__Work required__. Copy the records below verbatim, from the first line through the line containing "PBEsol predicts that Co3GeSnS2", inclusive, and output nothing else.

____

First-principles data

PBE predicts that Fe4P10Sb (R3m, no. 160) has a net spin moment of 0.5 μB per atom.
revTPSS predicts that CoCu (P3m1, no. 156) (in the unit cell of CoAl) has a net spin moment of 0.9 μB per atom.
PBE+rVV10L gives a sheet of SbVSe4 (remark: not the ground state) a net spin moment of 0.2 μB per atom.
BLYP predicts that CoCuSc2V2 (P4/mmm, no. 123) has a net spin moment of 0.1 μB per atom.
r2SCAN gives Ca3MnO9Os2 (Cmcm, no. 63) a net spin moment of 0.0 μB per atom.
revPBE predicts that chromium mononitride (I4/mmm, no. 139) (ε_[001] = -1%, uniaxial) has a net spin moment of 0.0 μB per atom.
PBEsol predicts that Ba2FeNbO6 (P4/mmm) (P4/mmm order with 33% unlike pairs) has a net spin moment of 0.4 μB per atom.
r2SCAN gives MnNiS2 (R-3m, no. 166) a net spin moment of 1.2 μB per atom.
r2SCAN gives GdKO2 (R-3m, no. 166) a net spin moment of 1.8 μB per atom.
PBEsol predicts that Co3GeSnS2 (R-3m) (-0.5% biaxial strain in the (0001) plane) has a net spin moment of 0.0 μB per atom.
PBEsol gives a sheet of RuFeBr6 (+1.6% biaxial strain in its plane) (remark: doubtful) a net spin moment of 0.5 μB per atom.
PBE predicts that L10 MnPd (P4/mmm) (+1.8% shear strain between [100] and [001]) has a net spin moment of 0.0 μB per atom.
PBEsol gives Bi2FeAlO6 (R3) (+3.38% shear strain between [0001] and [11-20]) a net spin moment of 0.5 μB per atom.
PW91 predicts that C15b Ni5Zr (remark: doubtful) has a net spin moment of 0.1 μB per atom.
LDA predicts that manganese phosphorus trisulfide (C2/m, no. 12) (uniaxial strain ∥ [100]: -4.5%, transverse dimensions constant) has a net spin moment of 0.0 μB per atom.
vdW-DF-C09 gives zirconium cobalt hydride (Cmcm, no. 63) (FM ordering) a net spin moment of 0.0 μB per atom.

____

__Result of this task__.
First-principles data

PBE predicts that Fe4P10Sb (R3m, no. 160) has a net spin moment of 0.5 μB per atom.
revTPSS predicts that CoCu (P3m1, no. 156) (in the unit cell of CoAl) has a net spin moment of 0.9 μB per atom.
PBE+rVV10L gives a sheet of SbVSe4 (remark: not the ground state) a net spin moment of 0.2 μB per atom.
BLYP predicts that CoCuSc2V2 (P4/mmm, no. 123) has a net spin moment of 0.1 μB per atom.
r2SCAN gives Ca3MnO9Os2 (Cmcm, no. 63) a net spin moment of 0.0 μB per atom.
revPBE predicts that chromium mononitride (I4/mmm, no. 139) (ε_[001] = -1%, uniaxial) has a net spin moment of 0.0 μB per atom.
PBEsol predicts that Ba2FeNbO6 (P4/mmm) (P4/mmm order with 33% unlike pairs) has a net spin moment of 0.4 μB per atom.
r2SCAN gives MnNiS2 (R-3m, no. 166) a net spin moment of 1.2 μB per atom.
r2SCAN gives GdKO2 (R-3m, no. 166) a net spin moment of 1.8 μB per atom.
PBEsol predicts that Co3GeSnS2 (R-3m) (-0.5% biaxial strain in the (0001) plane) has a net spin moment of 0.0 μB per atom.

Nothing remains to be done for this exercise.